:: Exercise ::
Only the lines from the top of the data through the line with "ML-r2SCAN+rVV10 with HSE06 band edges gives P213" should be repeated, each exactly as written.

:: Available data ::
ML-DFT-r2SCAN predicts that the praseodymium hafnium fluoride PrHfF7 (P2_1, #4) (remark: 4f levels left out) has an estimated band gap of 7.6 eV.
ML-r2SCAN+rVV10 with HSE06 band edges gives P213 CoSi(100) on P63mc AlN(0001)A, fit 3 (remark: this method failed a lab check) a ΦBn of 2.8 eV.
ML-r2SCAN+rVV10 with HSE06 band edges predicts that P63mc CdBr2(0001) [4H polytype] on P21/c Ba2TiO4(10-1) has a valence band offset ΔEv (positive if lower in the substrate) of -1.5 eV.
ML-DFT-r2SCAN predicts that the nickel thallium sulfide NiTl2S4 (Imma, #74) (remark: without LO-TO splitting) has a highest optical phonon frequency at Γ of 340 cm^-1.
ML-r2SCAN+rVV10 predicts that amorphous Al10Se90 (at.%) (remark: a learned potential made the glass) has a formation energy of -0.1 eV atom⁻¹.
ML-DFT-r2SCAN gives Al4GeO8 (P-4m2, #115) an estimated band gap of 4.5 eV.
ML-DFT-r2SCAN predicts that the hafnium zirconium tantalum silicide HfZrTa2Si2 (I4mm, #107) has an estimated band gap of 0.0 eV.
ML-r2SCAN+rVV10 predicts that tetragonal Cr5B3(112) on top of fluorite-type NiSi2(111) (remark: this method failed a lab check) has an ideal work of separation (W_sep) of 4.1 J m-2.
ML-RPBE predicts that the (001) surface of Ti4Nb2AgHg (Pmmm) has a RPBE ΔE_ads(*O) of -2.7 eV.
ML-r2SCAN with HSE06's shift predicts that amorphous In13Ge24Se63 (remark: a learned potential made the glass; this method failed a lab check) has an estimated Tauc band gap of 1.5 eV.
ML-DFT-HSE06 predicts that the dysprosium scandium sulfide Dy3ScS6 (Ia-3, #206) (remark: 4f levels left out) has an estimated band gap of 2.9 eV.
ML-DFT-r2SCAN predicts that the V_Na^0 defect in Na2GeSe2S (Cmc2_1, #36) (at the Na-rich extreme) has a formation energy of 3.3 eV.
ML-DFT-r2SCAN predicts that Fe5Co2Ni2Au4O3 (P4/mmm, #123) has a plasma frequency of 3.6 eV.
ML-DFT-HSE06 predicts that Ca3Sc2H6O3 (R-3c, #167) has an estimated band gap of 3.1 eV.
ML-DFT-r2SCAN gives the (021) surface of Cd3NiO4 (Cmmm) an ionisation energy of 4.6 eV.
ML-DFT-r2SCAN predicts that thallium in copper at 450 K has a ΔG_seg (bulk → GB) of -0.8 eV.
ML-r2SCAN+rVV10 gives Ra2SbN3 (310) (Cmc2_1, #36) a surface formation energy of 0.6 J m-2.
ML-DFT-r2SCAN gives Na3Lu6Ag3Mg20S32 (P-1, #2) (temperature: 300) a directionally averaged lattice thermal conductivity κl at 300 K for a monoisotopic composition (Peierls–Boltzmann equation, r2SCAN) of 1.3 W/(m·K).
ML-HSE06 + spin-orbit coupling gives the junction between MgSe0.75Te0.25 and Cd0.6875Mg0.3125Se, pseudomorphic on InP(001) (remark: this method failed a lab check) a conduction band offset ΔEc (positive if lower in the first layer) of -1.0 eV.
ML-r2SCAN+rVV10 with HSE06 band edges gives the VS2/monolayer MoS2 contact (remark: this method failed a lab check) a ΦBn of 1.3 eV.
ML-RPBE predicts that intermetallic WZn5Al (011) (Immm, #71) has a RPBE ΔE_ads(*H) of -0.4 eV.
ML-r2SCAN+rVV10 predicts that the (110) face of silver copper aluminum sulfide AgCuAl2S4 (I-42m, #121) has a surface formation energy of 0.7 J m-2.
ML-DFT-r2SCAN gives YAlB2O6 (C2/c) a bulk modulus B of 200 GPa.
ML-r2SCAN+rVV10 predicts that NaCl(001) with a Rh(001) overlayer (remark: this method failed a lab check) has a separation work of 0.6 J m-2.
ML-DFT-r2SCAN predicts that TaB/6H-SiC(0001) has a specific interfacial energy of 3.0 J m-2.
ML-DFT-r2SCAN gives the interface between largely disordered CuNb and SiO2 (remark: a learned potential made the glass; this method failed a lab check) a metal gate effective work function of 4.0 eV.
ML-r2SCAN+rVV10 gives Sr2Ge6Te9As4 (P3m1, #156) an estimated band gap of 0.2 eV.
ML-DFT-r2SCAN predicts that the (100) surface of LiNbWO6 (C2/c) has an ionisation energy of 7.5 eV.
ML-DFT-r2SCAN predicts that the interface between largely disordered AlTl and ZrO2, with 4.5 O/nm² at the interface (remark: a learned potential made the glass) has a work of adhesion Wad for rigid separation of 3.0 J m-2.
ML-DFT-HSE06 gives B10H16N6O6 (P2_1/c, #14) an estimated band gap of 6.4 eV.
an ML model of a dielectric-dependent hybrid + spin-orbit coupling predicts that the junction between LaGa0.75In0.25O3 and K0.5Ag0.5NbO3, pseudomorphic on La0.5Y0.5Al0.25Sc0.75O3(001) (remark: this method failed a lab check) has a valence band offset ΔEv (positive if lower in the second layer) of -0.5 eV.
ML-DFT-r2SCAN predicts that the V_Zn^0 defect in intermetallic Ba3Rh2Zn4 (C2/m, #12) (at the Zn-rich extreme) has a formation energy of 0.9 eV.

:: Exercise answer ::
ML-DFT-r2SCAN predicts that the praseodymium hafnium fluoride PrHfF7 (P2_1, #4) (remark: 4f levels left out) has an estimated band gap of 7.6 eV.
ML-r2SCAN+rVV10 with HSE06 band edges gives P213 CoSi(100) on P63mc AlN(0001)A, fit 3 (remark: this method failed a lab check) a ΦBn of 2.8 eV.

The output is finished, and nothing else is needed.